### PROBLEM TO WORK ON
Having read the records, set them all down exactly as they appear.

*** Begin section ***

Calculated properties

Q: What does DFT-r2SCAN give for trigonal Al4Ca3Si6 in P-3m1?
A: The unscreened plasma energy of free electrons is 2.25 eV, the least unscreened plasma energy over polarisations is 0.41 eV, the lowest plasmon is 14.68 eV, the sunlight absorbed by an opaque piece is 59 %, the daylight through a 10 nm film is 29 % and the width of hyperbolic range is 0.23 eV.

Task: estimate the r2SCAN+rVV10 result for rhombohedral InPbCl3 in R-3.
Answer: field gradient Vzz (Cl) 4.42 ×10²¹ V/m², field gradient's asymmetry (Cl) 0.81, quadrupole coupling size (Cl) 8.74 MHz and highest NQR line (Cl) 4.83 MHz

Task: estimate the r2SCAN+rVV10 result for monoclinic Pd3Nb4Se12 in C2/m.
Answer: formation energy -0.8 eV per atom

Q: What does r2SCAN+rVV10 give for rhombohedral CuAg3S2 in R-3m?
A: The electron mass (in the ab plane) is 0.37 m_e and the electron mass (along c) is 0.55 m_e.

Q: What does DFT-HSE06 give for tetragonal CdMgSi2As4 in I-4?
A: The calculated least direct gap is 1.90 eV and the calculated band gap with spin-orbit coupling is 1.83 eV.

Q: What does DFT-r2SCAN give for orthorhombic AuY4Te in Pnma?
A: The states at Fermi level with spin-orbit coupling is 0.70 per eV per atom.

Task: estimate the DFT-r2SCAN result for monoclinic SnCuPt4 in C2/m.
Answer: permittivity at 633 nm (ε1) -8.6 and permittivity at 633 nm (ε2) 17

Task: estimate the DFT-r2SCAN result for rhombohedral AuAg2PdMg4 in R-3m.
Answer: reflectance (450 nm) 76 %, reflectance (550 nm) 70 %, reflectance (633 nm) 72 % and reflectance (650 nm) 73 %

Task: estimate the DFT-r2SCAN result for hexagonal HoK3Si2O7 in P6_3/mcm.
Answer: mean Bader charge (K) 0.85 e, mean Bader charge (Ho) 2.26 e, mean Bader charge (Si) 3.31 e and mean Bader charge (O) -1.63 e

Task: estimate the DFT-r2SCAN result for orthorhombic AlZnCu2Ca in Imm2.
Answer: volume 17 Å³ per atom

Task: estimate the r2SCAN shifted to the HSE06 gap result for monoclinic Cr3GaSe5 in C2/m.
Answer: refractive index at 589 nm (at 14° from a) 3.40, refractive index at 589 nm (along b) 3.85 and refractive index at 589 nm (at 18° from c) 3.75

Q: What does DFT-HSE06 give for monoclinic Pu2TlRb3Se6 in C2/m?
A: The calculated band gap is 0.6 eV.

Q: What does r2SCAN+rVV10 give for monoclinic Bi2InMg2 in P2_1/m?
A: The formation energy is -0.2 eV per atom.

Task: estimate the DFT-r2SCAN result for Sr2RhPtIn4 in Amm2.
Answer: mean Bader charge (Sr) 1.36 e, mean Bader charge (Rh) -1.19 e, mean Bader charge (Pt) -1.50 e and mean Bader charge (In) -0.01 e

Task: estimate the DFT-r2SCAN result for tetragonal Pd2TaMg in P4/mmm (remark: metallic, and in good metals electrons carry most of the heat).
Answer: bulk over shear modulus 2.18, longitudinal sound speed 4.65 km/s, transverse sound speed 2.48 km/s, mean sound speed 2.77 km/s, Debye temperature 329 K and minimum lattice thermal conductivity 0.85 W/(m K)

Task: estimate the r2SCAN+rVV10 result for triclinic C18H12AuS12 in P-1.
Answer: states at the Fermi level 0.15 per eV per atom

Q: What does DFT-r2SCAN give for hexagonal NbTiCAs in P6_3mc?
A: The reflectance (450 nm) is 48 %, the reflectance (550 nm) is 47 %, the reflectance (633 nm) is 50 % and the reflectance (650 nm) is 51 %.

Task: estimate the DFT-r2SCAN result for monoclinic Ga3Rh2Zr2 in C2/m.
Answer: states at the Fermi level 0.47 per eV per atom

Task: estimate the DFT-r2SCAN result for trigonal Li2BaMgP2O8 in P-3.
Answer: bulk modulus 94 GPa

Task: estimate the r2SCAN + SOC result for monoclinic RuBa2K3O6 in C2/m.
Answer: magnetic anisotropy constant 0.28 MJ/m³ and magnetic anisotropy energy 0.37 meV per magnetic atom

Q: What does DFT-r2SCAN give for monoclinic Pd2Mg3Y2 in C2/m?
A: The volume is 22 Å³ per atom.

Task: estimate the r2SCAN+rVV10 result for C4H7N2O3PZn in P212121.
Answer: electron density of states mass 7.2 m_e, effective density of conduction states at 300 K 4.9e+20 per cm³, distance to the next conduction band 0.00 eV, hole mass 6.6 m_e, hole density of states mass 13 m_e and effective density of valence states at 300 K 1.2e+21 per cm³

Q: What does DFT-r2SCAN give for SrCaAg10 in Pmmm?
A: The resistivity times mean free path along worst axis is 16.1 ×10⁻¹⁶ Ω m².

Task: estimate the r2SCAN+rVV10 result for tetragonal Sn2CuMgAs4 in I-4.
Answer: shear modulus 18.1 GPa, Young's modulus 49.6 GPa, Poisson ratio 0.37, density 5.10 g/cm³, hydrostatic bulk modulus 61.5 GPa and universal anisotropy index 0.78

Task: estimate the r2SCAN+rVV10 result for Gd2SbI2 in P-3m1.
Answer: daylight through a 10 nm film 52 %, width of hyperbolic range 0.54 eV and mean interband ε2 from 800 to 2500 nm 2.0

Q: What does DFT-r2SCAN give for tetragonal Ir2ScY2 in P4/mbm?
A: The resistivity times mean free path along worst axis is 24.0 ×10⁻¹⁶ Ω m².

Q: What does r2SCAN+rVV10 give for the 119Sn Mössbauer spectrum of monoclinic Sn2Mg2As3P in C2?
A: The isomer shift against CaSnO3 or SnO2 (Sn) is 1.69 mm/s, the quadrupole splitting (Sn) is 0.05 mm/s, the field gradient Vzz (Sn) is -0.55 ×10²¹ V/m² and the field gradient's asymmetry (Sn) is 0.85.

Task: estimate the r2SCAN+rVV10 result for trigonal NiTaTe2 in P3m1.
Answer: magnetisation 0.076 T and spin polarisation at Fermi level -13 %

Task: estimate the DFT-r2SCAN result for rhombohedral Mn2LaSi in R3m.
Answer: states at the Fermi level 0.48 per eV per atom

Task: estimate the DFT-HSE06 result for monoclinic CoSeO3·H2O in P2_1/c.
Answer: calculated band gap 4.7 eV

Task: estimate the r2SCAN shifted to the HSE06 gap result for PbFCl-type barium fluoride chloride.
Answer: refractive index at long wavelengths 1.68, electronic permittivity 2.83, refractive index at 589 nm 1.70, birefringence at long wavelengths 0.011, birefringence at 589 nm 0.012 and Abbe number 57
In the lab, BaClF (P4/nmm) shows a refractive index of 1.64 (tetragonal, at 589 nm, single index listed).

Task: estimate the r2SCAN+rVV10 result for monoclinic InCsP2Se7 in C2.
Answer: formation energy -0.5 eV per atom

*** End section ***

### ANSWER AREA
Calculated properties

Q: What does DFT-r2SCAN give for trigonal Al4Ca3Si6 in P-3m1?
A: The unscreened plasma energy of free electrons is 2.25 eV, the least unscreened plasma energy over polarisations is 0.41 eV, the lowest plasmon is 14.68 eV, the sunlight absorbed by an opaque piece is 59 %, the daylight through a 10 nm film is 29 % and the width of hyperbolic range is 0.23 eV.

Task: estimate the r2SCAN+rVV10 result for rhombohedral InPbCl3 in R-3.
Answer: field gradient Vzz (Cl) 4.42 ×10²¹ V/m², field gradient's asymmetry (Cl) 0.81, quadrupole coupling size (Cl) 8.74 MHz and highest NQR line (Cl) 4.83 MHz

Task: estimate the r2SCAN+rVV10 result for monoclinic Pd3Nb4Se12 in C2/m.
Answer: formation energy -0.8 eV per atom

Q: What does r2SCAN+rVV10 give for rhombohedral CuAg3S2 in R-3m?
A: The electron mass (in the ab plane) is 0.37 m_e and the electron mass (along c) is 0.55 m_e.

Q: What does DFT-HSE06 give for tetragonal CdMgSi2As4 in I-4?
A: The calculated least direct gap is 1.90 eV and the calculated band gap with spin-orbit coupling is 1.83 eV.

Q: What does DFT-r2SCAN give for orthorhombic AuY4Te in Pnma?
A: The states at Fermi level with spin-orbit coupling is 0.70 per eV per atom.

Task: estimate the DFT-r2SCAN result for monoclinic SnCuPt4 in C2/m.
Answer: permittivity at 633 nm (ε1) -8.6 and permittivity at 633 nm (ε2) 17

Task: estimate the DFT-r2SCAN result for rhombohedral AuAg2PdMg4 in R-3m.
Answer: reflectance (450 nm) 76 %, reflectance (550 nm) 70 %, reflectance (633 nm) 72 % and reflectance (650 nm) 73 %

Task: estimate the DFT-r2SCAN result for hexagonal HoK3Si2O7 in P6_3/mcm.
Answer: mean Bader charge (K) 0.85 e, mean Bader charge (Ho) 2.26 e, mean Bader charge (Si) 3.31 e and mean Bader charge (O) -1.63 e

Task: estimate the DFT-r2SCAN result for orthorhombic AlZnCu2Ca in Imm2.
Answer: volume 17 Å³ per atom

Task: estimate the r2SCAN shifted to the HSE06 gap result for monoclinic Cr3GaSe5 in C2/m.
Answer: refractive index at 589 nm (at 14° from a) 3.40, refractive index at 589 nm (along b) 3.85 and refractive index at 589 nm (at 18° from c) 3.75

Q: What does DFT-HSE06 give for monoclinic Pu2TlRb3Se6 in C2/m?
A: The calculated band gap is 0.6 eV.

Q: What does r2SCAN+rVV10 give for monoclinic Bi2InMg2 in P2_1/m?
A: The formation energy is -0.2 eV per atom.

Task: estimate the DFT-r2SCAN result for Sr2RhPtIn4 in Amm2.
Answer: mean Bader charge (Sr) 1.36 e, mean Bader charge (Rh) -1.19 e, mean Bader charge (Pt) -1.50 e and mean Bader charge (In) -0.01 e

Task: estimate the DFT-r2SCAN result for tetragonal Pd2TaMg in P4/mmm (remark: metallic, and in good metals electrons carry most of the heat).
Answer: bulk over shear modulus 2.18, longitudinal sound speed 4.65 km/s, transverse sound speed 2.48 km/s, mean sound speed 2.77 km/s, Debye temperature 329 K and minimum lattice thermal conductivity 0.85 W/(m K)

Task: estimate the r2SCAN+rVV10 result for triclinic C18H12AuS12 in P-1.
Answer: states at the Fermi level 0.15 per eV per atom

Q: What does DFT-r2SCAN give for hexagonal NbTiCAs in P6_3mc?
A: The reflectance (450 nm) is 48 %, the reflectance (550 nm) is 47 %, the reflectance (633 nm) is 50 % and the reflectance (650 nm) is 51 %.

Task: estimate the DFT-r2SCAN result for monoclinic Ga3Rh2Zr2 in C2/m.
Answer: states at the Fermi level 0.47 per eV per atom

Task: estimate the DFT-r2SCAN result for trigonal Li2BaMgP2O8 in P-3.
Answer: bulk modulus 94 GPa

Task: estimate the r2SCAN + SOC result for monoclinic RuBa2K3O6 in C2/m.
Answer: magnetic anisotropy constant 0.28 MJ/m³ and magnetic anisotropy energy 0.37 meV per magnetic atom

Q: What does DFT-r2SCAN give for monoclinic Pd2Mg3Y2 in C2/m?
A: The volume is 22 Å³ per atom.

Task: estimate the r2SCAN+rVV10 result for C4H7N2O3PZn in P212121.
Answer: electron density of states mass 7.2 m_e, effective density of conduction states at 300 K 4.9e+20 per cm³, distance to the next conduction band 0.00 eV, hole mass 6.6 m_e, hole density of states mass 13 m_e and effective density of valence states at 300 K 1.2e+21 per cm³

Q: What does DFT-r2SCAN give for SrCaAg10 in Pmmm?
A: The resistivity times mean free path along worst axis is 16.1 ×10⁻¹⁶ Ω m².

Task: estimate the r2SCAN+rVV10 result for tetragonal Sn2CuMgAs4 in I-4.
Answer: shear modulus 18.1 GPa, Young's modulus 49.6 GPa, Poisson ratio 0.37, density 5.10 g/cm³, hydrostatic bulk modulus 61.5 GPa and universal anisotropy index 0.78

Task: estimate the r2SCAN+rVV10 result for Gd2SbI2 in P-3m1.
Answer: daylight through a 10 nm film 52 %, width of hyperbolic range 0.54 eV and mean interband ε2 from 800 to 2500 nm 2.0

Q: What does DFT-r2SCAN give for tetragonal Ir2ScY2 in P4/mbm?
A: The resistivity times mean free path along worst axis is 24.0 ×10⁻¹⁶ Ω m².

Q: What does r2SCAN+rVV10 give for the 119Sn Mössbauer spectrum of monoclinic Sn2Mg2As3P in C2?
A: The isomer shift against CaSnO3 or SnO2 (Sn) is 1.69 mm/s, the quadrupole splitting (Sn) is 0.05 mm/s, the field gradient Vzz (Sn) is -0.55 ×10²¹ V/m² and the field gradient's asymmetry (Sn) is 0.85.

Task: estimate the r2SCAN+rVV10 result for trigonal NiTaTe2 in P3m1.
Answer: magnetisation 0.076 T and spin polarisation at Fermi level -13 %

Task: estimate the DFT-r2SCAN result for rhombohedral Mn2LaSi in R3m.
Answer: states at the Fermi level 0.48 per eV per atom

Task: estimate the DFT-HSE06 result for monoclinic CoSeO3·H2O in P2_1/c.
Answer: calculated band gap 4.7 eV

Task: estimate the r2SCAN shifted to the HSE06 gap result for PbFCl-type barium fluoride chloride.
Answer: refractive index at long wavelengths 1.68, electronic permittivity 2.83, refractive index at 589 nm 1.70, birefringence at long wavelengths 0.011, birefringence at 589 nm 0.012 and Abbe number 57
In the lab, BaClF (P4/nmm) shows a refractive index of 1.64 (tetragonal, at 589 nm, single index listed).

Task: estimate the r2SCAN+rVV10 result for monoclinic InCsP2Se7 in C2.
Answer: formation energy -0.5 eV per atom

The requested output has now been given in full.